◆ Exercise objective ◆
The entries should be given again so that each one matches the original exactly.

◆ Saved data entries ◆
——————
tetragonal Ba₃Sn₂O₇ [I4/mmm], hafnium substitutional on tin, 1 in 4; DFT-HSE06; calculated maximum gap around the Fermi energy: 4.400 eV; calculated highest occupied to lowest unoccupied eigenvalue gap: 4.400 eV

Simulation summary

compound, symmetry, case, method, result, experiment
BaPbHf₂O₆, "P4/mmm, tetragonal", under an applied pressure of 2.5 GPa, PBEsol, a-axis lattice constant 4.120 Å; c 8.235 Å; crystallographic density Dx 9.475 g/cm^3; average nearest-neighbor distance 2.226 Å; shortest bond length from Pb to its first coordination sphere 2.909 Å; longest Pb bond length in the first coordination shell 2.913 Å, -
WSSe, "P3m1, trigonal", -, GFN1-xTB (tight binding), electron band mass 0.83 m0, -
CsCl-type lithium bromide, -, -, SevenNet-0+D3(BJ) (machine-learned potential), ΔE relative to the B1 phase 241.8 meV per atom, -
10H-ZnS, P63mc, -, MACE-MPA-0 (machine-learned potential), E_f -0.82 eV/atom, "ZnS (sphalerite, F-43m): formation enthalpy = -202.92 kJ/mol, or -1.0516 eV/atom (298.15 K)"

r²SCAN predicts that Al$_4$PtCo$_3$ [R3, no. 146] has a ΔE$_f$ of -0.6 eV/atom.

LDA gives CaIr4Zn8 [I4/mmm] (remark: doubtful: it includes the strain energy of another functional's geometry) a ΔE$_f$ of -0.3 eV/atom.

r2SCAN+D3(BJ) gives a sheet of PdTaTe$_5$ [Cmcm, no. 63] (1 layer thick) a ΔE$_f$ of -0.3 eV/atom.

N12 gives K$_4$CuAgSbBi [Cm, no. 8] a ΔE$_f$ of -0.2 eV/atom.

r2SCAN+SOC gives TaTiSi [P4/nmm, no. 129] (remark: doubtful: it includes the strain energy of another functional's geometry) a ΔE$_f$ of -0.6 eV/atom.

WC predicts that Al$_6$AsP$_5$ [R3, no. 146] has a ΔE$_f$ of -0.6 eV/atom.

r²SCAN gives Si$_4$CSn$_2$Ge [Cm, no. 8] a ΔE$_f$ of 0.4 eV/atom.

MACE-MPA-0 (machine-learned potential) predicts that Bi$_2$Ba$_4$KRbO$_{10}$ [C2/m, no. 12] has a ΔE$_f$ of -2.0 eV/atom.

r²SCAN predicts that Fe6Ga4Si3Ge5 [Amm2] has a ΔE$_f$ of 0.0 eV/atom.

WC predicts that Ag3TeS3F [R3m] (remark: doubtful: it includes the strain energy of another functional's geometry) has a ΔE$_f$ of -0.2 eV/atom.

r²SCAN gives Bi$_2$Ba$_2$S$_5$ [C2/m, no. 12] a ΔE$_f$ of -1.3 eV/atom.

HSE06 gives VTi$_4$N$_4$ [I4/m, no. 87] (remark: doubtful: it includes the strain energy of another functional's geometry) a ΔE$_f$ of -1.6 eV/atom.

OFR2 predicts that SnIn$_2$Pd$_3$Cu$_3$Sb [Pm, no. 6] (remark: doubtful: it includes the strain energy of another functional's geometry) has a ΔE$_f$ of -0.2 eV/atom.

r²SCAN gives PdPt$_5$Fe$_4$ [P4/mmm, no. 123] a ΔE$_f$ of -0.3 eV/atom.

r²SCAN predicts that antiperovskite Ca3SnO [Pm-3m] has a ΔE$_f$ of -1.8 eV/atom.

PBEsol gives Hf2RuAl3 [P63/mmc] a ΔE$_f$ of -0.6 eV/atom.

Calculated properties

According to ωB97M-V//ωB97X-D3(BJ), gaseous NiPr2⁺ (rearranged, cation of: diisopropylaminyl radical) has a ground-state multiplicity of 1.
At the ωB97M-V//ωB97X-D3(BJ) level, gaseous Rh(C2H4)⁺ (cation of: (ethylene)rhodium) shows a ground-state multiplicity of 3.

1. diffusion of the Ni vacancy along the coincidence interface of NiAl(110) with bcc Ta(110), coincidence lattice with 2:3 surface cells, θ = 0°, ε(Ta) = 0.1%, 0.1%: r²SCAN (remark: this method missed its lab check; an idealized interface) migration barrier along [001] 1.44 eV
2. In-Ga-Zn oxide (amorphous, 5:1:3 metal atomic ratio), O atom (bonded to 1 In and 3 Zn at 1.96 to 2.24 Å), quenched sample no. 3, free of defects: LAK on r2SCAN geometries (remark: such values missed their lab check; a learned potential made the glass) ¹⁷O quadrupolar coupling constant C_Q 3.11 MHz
——————
◆ Answer space ◆
tetragonal Ba₃Sn₂O₇ [I4/mmm], hafnium substitutional on tin, 1 in 4; DFT-HSE06; calculated maximum gap around the Fermi energy: 4.400 eV; calculated highest occupied to lowest unoccupied eigenvalue gap: 4.400 eV

Simulation summary

compound, symmetry, case, method, result, experiment
BaPbHf₂O₆, "P4/mmm, tetragonal", under an applied pressure of 2.5 GPa, PBEsol, a-axis lattice constant 4.120 Å; c 8.235 Å; crystallographic density Dx 9.475 g/cm^3; average nearest-neighbor distance 2.226 Å; shortest bond length from Pb to its first coordination sphere 2.909 Å; longest Pb bond length in the first coordination shell 2.913 Å, -
WSSe, "P3m1, trigonal", -, GFN1-xTB (tight binding), electron band mass 0.83 m0, -
CsCl-type lithium bromide, -, -, SevenNet-0+D3(BJ) (machine-learned potential), ΔE relative to the B1 phase 241.8 meV per atom, -
10H-ZnS, P63mc, -, MACE-MPA-0 (machine-learned potential), E_f -0.82 eV/atom, "ZnS (sphalerite, F-43m): formation enthalpy = -202.92 kJ/mol, or -1.0516 eV/atom (298.15 K)"

r²SCAN predicts that Al$_4$PtCo$_3$ [R3, no. 146] has a ΔE$_f$ of -0.6 eV/atom.

LDA gives CaIr4Zn8 [I4/mmm] (remark: doubtful: it includes the strain energy of another functional's geometry) a ΔE$_f$ of -0.3 eV/atom.

r2SCAN+D3(BJ) gives a sheet of PdTaTe$_5$ [Cmcm, no. 63] (1 layer thick) a ΔE$_f$ of -0.3 eV/atom.

N12 gives K$_4$CuAgSbBi [Cm, no. 8] a ΔE$_f$ of -0.2 eV/atom.

r2SCAN+SOC gives TaTiSi [P4/nmm, no. 129] (remark: doubtful: it includes the strain energy of another functional's geometry) a ΔE$_f$ of -0.6 eV/atom.

WC predicts that Al$_6$AsP$_5$ [R3, no. 146] has a ΔE$_f$ of -0.6 eV/atom.

r²SCAN gives Si$_4$CSn$_2$Ge [Cm, no. 8] a ΔE$_f$ of 0.4 eV/atom.

MACE-MPA-0 (machine-learned potential) predicts that Bi$_2$Ba$_4$KRbO$_{10}$ [C2/m, no. 12] has a ΔE$_f$ of -2.0 eV/atom.

r²SCAN predicts that Fe6Ga4Si3Ge5 [Amm2] has a ΔE$_f$ of 0.0 eV/atom.

WC predicts that Ag3TeS3F [R3m] (remark: doubtful: it includes the strain energy of another functional's geometry) has a ΔE$_f$ of -0.2 eV/atom.

r²SCAN gives Bi$_2$Ba$_2$S$_5$ [C2/m, no. 12] a ΔE$_f$ of -1.3 eV/atom.

HSE06 gives VTi$_4$N$_4$ [I4/m, no. 87] (remark: doubtful: it includes the strain energy of another functional's geometry) a ΔE$_f$ of -1.6 eV/atom.

OFR2 predicts that SnIn$_2$Pd$_3$Cu$_3$Sb [Pm, no. 6] (remark: doubtful: it includes the strain energy of another functional's geometry) has a ΔE$_f$ of -0.2 eV/atom.

r²SCAN gives PdPt$_5$Fe$_4$ [P4/mmm, no. 123] a ΔE$_f$ of -0.3 eV/atom.

r²SCAN predicts that antiperovskite Ca3SnO [Pm-3m] has a ΔE$_f$ of -1.8 eV/atom.

PBEsol gives Hf2RuAl3 [P63/mmc] a ΔE$_f$ of -0.6 eV/atom.

Calculated properties

According to ωB97M-V//ωB97X-D3(BJ), gaseous NiPr2⁺ (rearranged, cation of: diisopropylaminyl radical) has a ground-state multiplicity of 1.
At the ωB97M-V//ωB97X-D3(BJ) level, gaseous Rh(C2H4)⁺ (cation of: (ethylene)rhodium) shows a ground-state multiplicity of 3.

1. diffusion of the Ni vacancy along the coincidence interface of NiAl(110) with bcc Ta(110), coincidence lattice with 2:3 surface cells, θ = 0°, ε(Ta) = 0.1%, 0.1%: r²SCAN (remark: this method missed its lab check; an idealized interface) migration barrier along [001] 1.44 eV
2. In-Ga-Zn oxide (amorphous, 5:1:3 metal atomic ratio), O atom (bonded to 1 In and 3 Zn at 1.96 to 2.24 Å), quenched sample no. 3, free of defects: LAK on r2SCAN geometries (remark: such values missed their lab check; a learned potential made the glass) ¹⁷O quadrupolar coupling constant C_Q 3.11 MHz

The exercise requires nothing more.